*Work order*. Return every entry exactly as it is written in the listing.
====== Task material ======
2.22 0.0000 0.2412 0.2393
2.24 0.0000 0.2625 0.2562
2.26 0.0000 0.2851 0.2757
2.28 0.0000 0.3088 0.2973
2.30 0.0000 0.3330 0.3201
2.32 0.0000 0.3565 0.3429
2.34 0.0000 0.3779 0.3645
2.36 0.0000 0.3961 0.3843
2.38 0.0000 0.4105 0.4017
2.40 0.0000 0.4214 0.4168
2.42 0.0000 0.4299 0.4297
2.44 0.0000 0.4377 0.4405
2.46 0.0001 0.4466 0.4497
2.48 0.0003 0.4578 0.4582
2.50 0.0007 0.4722 0.4669
2.52 0.0016 0.4895 0.4773
2.54 0.0031 0.5093 0.4907
2.56 0.0058 0.5309 0.5080
2.58 0.0102 0.5537 0.5299
2.60 0.0172 0.5775 0.5558
2.62 0.0275 0.6020 0.5846
2.64 0.0422 0.6273 0.6144
2.66 0.0627 0.6531 0.6429
2.68 0.0904 0.6792 0.6683
2.70 0.1266 0.7051 0.6896
2.72 0.1724 0.7302 0.7065
2.74 0.2281 0.7542 0.7203
2.76 0.2925 0.7769 0.7325
2.78 0.3630 0.7982 0.7450
2.80 0.4356 0.8187 0.7592
2.82 0.5056 0.8383 0.7757
2.84 0.5680 0.8572 0.7943
2.86 0.6192 0.8753 0.8141
2.88 0.6575 0.8922 0.8341
2.90 0.6832 0.9078 0.8533
2.92 0.6990 0.9219 0.8714
2.94 0.7086 0.9349 0.8882
2.96 0.7162 0.9471 0.9035
2.98 0.7255 0.9590 0.9174
3.00 0.7390 0.9708 0.9295
3.02 0.7575 0.9828 0.9397
3.04 0.7808 0.9946 0.9479
3.06 0.8077 1.0060 0.9544
3.08 0.8364 1.0162 0.9598
3.10 0.8651 1.0246 0.9647
3.12 0.8923 1.0307 0.9702
3.14 0.9164 1.0343 0.9770
3.16 0.9360 1.0352 0.9857
3.18 0.9494 1.0340 0.9966
3.20 0.9549 1.0312 1.0095
3.22 0.9514 1.0277 1.0242
3.24 0.9385 1.0244 1.0400
3.26 0.9171 1.0223 1.0560
3.28 0.8893 1.0218 1.0713
3.30 0.8581 1.0232 1.0850
3.32 0.8266 1.0266 1.0964
3.34 0.7980 1.0317 1.1051
3.36 0.7746 1.0385 1.1113
3.38 0.7583 1.0468 1.1155
3.40 0.7497 1.0564 1.1188
3.42 0.7486 1.0673 1.1220
3.44 0.7542 1.0789 1.1260
3.46 0.7648 1.0908 1.1312
3.48 0.7790 1.1025 1.1376
3.50 0.7957 1.1135 1.1452
3.52 0.8143 1.1237 1.1538
3.54 0.8348 1.1332 1.1637
3.56 0.8579 1.1426 1.1749
3.58 0.8844 1.1525 1.1877
3.60 0.9146 1.1637 1.2018
3.62 0.9477 1.1769 1.2170
3.64 0.9818 1.1922 1.2327
3.66 1.0138 1.2094 1.2484
3.68 1.0404 1.2277 1.2634
3.70 1.0589 1.2462 1.2774
3.72 1.0683 1.2638 1.2901
3.74 1.0694 1.2797 1.3015
3.76 1.0644 1.2930 1.3114
3.78 1.0560 1.3035 1.3199
3.80 1.0466 1.3112 1.3274
3.82 1.0378 1.3164 1.3340
3.84 1.0302 1.3196 1.3404
3.86 1.0240 1.3216 1.3470
3.88 1.0192 1.3228 1.3545
3.90 1.0164 1.3239 1.3630
3.92 1.0171 1.3248 1.3727
3.94 1.0228 1.3255 1.3832
3.96 1.0355 1.3258 1.3938
3.98 1.0562 1.3258 1.4039
4.00 1.0852 1.3257 1.4126
4.02 1.1216 1.3258 1.4194
4.04 1.1641 1.3266 1.4237
4.06 1.2110 1.3284 1.4254
4.08 1.2608 1.3313 1.4246
4.10 1.3123 1.3351 1.4216
4.12 1.3644 1.3394 1.4168
4.14 1.4161 1.3437 1.4109
4.16 1.4658 1.3476 1.4042
4.18 1.5124 1.3508 1.3971
4.20 1.5544 1.3534 1.3898
4.22 1.5905 1.3554 1.3822
4.24 1.6196 1.3567 1.3743
4.26 1.6402 1.3573 1.3661
4.28 1.6511 1.3569 1.3575
4.30 1.6512 1.3552 1.3488
4.32 1.6403 1.3519 1.3403
4.34 1.6191 1.3468 1.3322
4.36 1.5896 1.3397 1.3247
4.38 1.5541 1.3308 1.3178
4.40 1.5151 1.3201 1.3117
4.42 1.4750 1.3080 1.3061
4.44 1.4357 1.2950 1.3010
4.46 1.3988 1.2818 1.2960
4.48 1.3660 1.2690 1.2909
4.50 1.3383 1.2573 1.2855
4.52 1.3157 1.2474 1.2795
4.54 1.2973 1.2397 1.2726
4.56 1.2812 1.2339 1.2646
4.58 1.2657 1.2295 1.2550
4.60 1.2494 1.2258 1.2439
4.62 1.2322 1.2219 1.2312
4.64 1.2150 1.2172 1.2173
4.66 1.1996 1.2113 1.2028
4.68 1.1868 1.2042 1.1883
4.70 1.1772 1.1964 1.1744
4.72 1.1701 1.1882 1.1614
4.74 1.1642 1.1802 1.1495
4.76 1.1581 1.1727 1.1387
4.78 1.1509 1.1662 1.1287
4.80 1.1423 1.1609 1.1196
4.82 1.1325 1.1567 1.1111
4.84 1.1225 1.1535 1.1035
4.86 1.1133 1.1508 1.0965
4.88 1.1064 1.1479 1.0902
4.90 1.1026 1.1441 1.0843
4.92 1.1023 1.1389 1.0784
4.94 1.1047 1.1320 1.0721
4.96 1.1081 1.1233 1.0649
4.98 1.1104 1.1130 1.0567
5.00 1.1093 1.1018 1.0474
5.02 1.1038 1.0902 1.0373
5.04 1.0939 1.0790 1.0266
5.06 1.0804 1.0690 1.0158
5.08 1.0649 1.0606 1.0051
5.10 1.0487 1.0543 0.9946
======
*Solution for this exercise*.
2.22 0.0000 0.2412 0.2393
2.24 0.0000 0.2625 0.2562
2.26 0.0000 0.2851 0.2757
2.28 0.0000 0.3088 0.2973
2.30 0.0000 0.3330 0.3201
2.32 0.0000 0.3565 0.3429
2.34 0.0000 0.3779 0.3645
2.36 0.0000 0.3961 0.3843
2.38 0.0000 0.4105 0.4017
2.40 0.0000 0.4214 0.4168
2.42 0.0000 0.4299 0.4297
2.44 0.0000 0.4377 0.4405
2.46 0.0001 0.4466 0.4497
2.48 0.0003 0.4578 0.4582
2.50 0.0007 0.4722 0.4669
2.52 0.0016 0.4895 0.4773
2.54 0.0031 0.5093 0.4907
2.56 0.0058 0.5309 0.5080
2.58 0.0102 0.5537 0.5299
2.60 0.0172 0.5775 0.5558
2.62 0.0275 0.6020 0.5846
2.64 0.0422 0.6273 0.6144
2.66 0.0627 0.6531 0.6429
2.68 0.0904 0.6792 0.6683
2.70 0.1266 0.7051 0.6896
2.72 0.1724 0.7302 0.7065
2.74 0.2281 0.7542 0.7203
2.76 0.2925 0.7769 0.7325
2.78 0.3630 0.7982 0.7450
2.80 0.4356 0.8187 0.7592
2.82 0.5056 0.8383 0.7757
2.84 0.5680 0.8572 0.7943
2.86 0.6192 0.8753 0.8141
2.88 0.6575 0.8922 0.8341
2.90 0.6832 0.9078 0.8533
2.92 0.6990 0.9219 0.8714
2.94 0.7086 0.9349 0.8882
2.96 0.7162 0.9471 0.9035
2.98 0.7255 0.9590 0.9174
3.00 0.7390 0.9708 0.9295
3.02 0.7575 0.9828 0.9397
3.04 0.7808 0.9946 0.9479
3.06 0.8077 1.0060 0.9544
3.08 0.8364 1.0162 0.9598
3.10 0.8651 1.0246 0.9647
3.12 0.8923 1.0307 0.9702
3.14 0.9164 1.0343 0.9770
3.16 0.9360 1.0352 0.9857
3.18 0.9494 1.0340 0.9966
3.20 0.9549 1.0312 1.0095
3.22 0.9514 1.0277 1.0242
3.24 0.9385 1.0244 1.0400
3.26 0.9171 1.0223 1.0560
3.28 0.8893 1.0218 1.0713
3.30 0.8581 1.0232 1.0850
3.32 0.8266 1.0266 1.0964
3.34 0.7980 1.0317 1.1051
3.36 0.7746 1.0385 1.1113
3.38 0.7583 1.0468 1.1155
3.40 0.7497 1.0564 1.1188
3.42 0.7486 1.0673 1.1220
3.44 0.7542 1.0789 1.1260
3.46 0.7648 1.0908 1.1312
3.48 0.7790 1.1025 1.1376
3.50 0.7957 1.1135 1.1452
3.52 0.8143 1.1237 1.1538
3.54 0.8348 1.1332 1.1637
3.56 0.8579 1.1426 1.1749
3.58 0.8844 1.1525 1.1877
3.60 0.9146 1.1637 1.2018
3.62 0.9477 1.1769 1.2170
3.64 0.9818 1.1922 1.2327
3.66 1.0138 1.2094 1.2484
3.68 1.0404 1.2277 1.2634
3.70 1.0589 1.2462 1.2774
3.72 1.0683 1.2638 1.2901
3.74 1.0694 1.2797 1.3015
3.76 1.0644 1.2930 1.3114
3.78 1.0560 1.3035 1.3199
3.80 1.0466 1.3112 1.3274
3.82 1.0378 1.3164 1.3340
3.84 1.0302 1.3196 1.3404
3.86 1.0240 1.3216 1.3470
3.88 1.0192 1.3228 1.3545
3.90 1.0164 1.3239 1.3630
3.92 1.0171 1.3248 1.3727
3.94 1.0228 1.3255 1.3832
3.96 1.0355 1.3258 1.3938
3.98 1.0562 1.3258 1.4039
4.00 1.0852 1.3257 1.4126
4.02 1.1216 1.3258 1.4194
4.04 1.1641 1.3266 1.4237
4.06 1.2110 1.3284 1.4254
4.08 1.2608 1.3313 1.4246
4.10 1.3123 1.3351 1.4216
4.12 1.3644 1.3394 1.4168
4.14 1.4161 1.3437 1.4109
4.16 1.4658 1.3476 1.4042
4.18 1.5124 1.3508 1.3971
4.20 1.5544 1.3534 1.3898
4.22 1.5905 1.3554 1.3822
4.24 1.6196 1.3567 1.3743
4.26 1.6402 1.3573 1.3661
4.28 1.6511 1.3569 1.3575
4.30 1.6512 1.3552 1.3488
4.32 1.6403 1.3519 1.3403
4.34 1.6191 1.3468 1.3322
4.36 1.5896 1.3397 1.3247
4.38 1.5541 1.3308 1.3178
4.40 1.5151 1.3201 1.3117
4.42 1.4750 1.3080 1.3061
4.44 1.4357 1.2950 1.3010
4.46 1.3988 1.2818 1.2960
4.48 1.3660 1.2690 1.2909
4.50 1.3383 1.2573 1.2855
4.52 1.3157 1.2474 1.2795
4.54 1.2973 1.2397 1.2726
4.56 1.2812 1.2339 1.2646
4.58 1.2657 1.2295 1.2550
4.60 1.2494 1.2258 1.2439
4.62 1.2322 1.2219 1.2312
4.64 1.2150 1.2172 1.2173
4.66 1.1996 1.2113 1.2028
4.68 1.1868 1.2042 1.1883
4.70 1.1772 1.1964 1.1744
4.72 1.1701 1.1882 1.1614
4.74 1.1642 1.1802 1.1495
4.76 1.1581 1.1727 1.1387
4.78 1.1509 1.1662 1.1287
4.80 1.1423 1.1609 1.1196
4.82 1.1325 1.1567 1.1111
4.84 1.1225 1.1535 1.1035
4.86 1.1133 1.1508 1.0965
4.88 1.1064 1.1479 1.0902
4.90 1.1026 1.1441 1.0843
4.92 1.1023 1.1389 1.0784
4.94 1.1047 1.1320 1.0721
4.96 1.1081 1.1233 1.0649
4.98 1.1104 1.1130 1.0567
5.00 1.1093 1.1018 1.0474
5.02 1.1038 1.0902 1.0373
5.04 1.0939 1.0790 1.0266
5.06 1.0804 1.0690 1.0158
5.08 1.0649 1.0606 1.0051
5.10 1.0487 1.0543 0.9946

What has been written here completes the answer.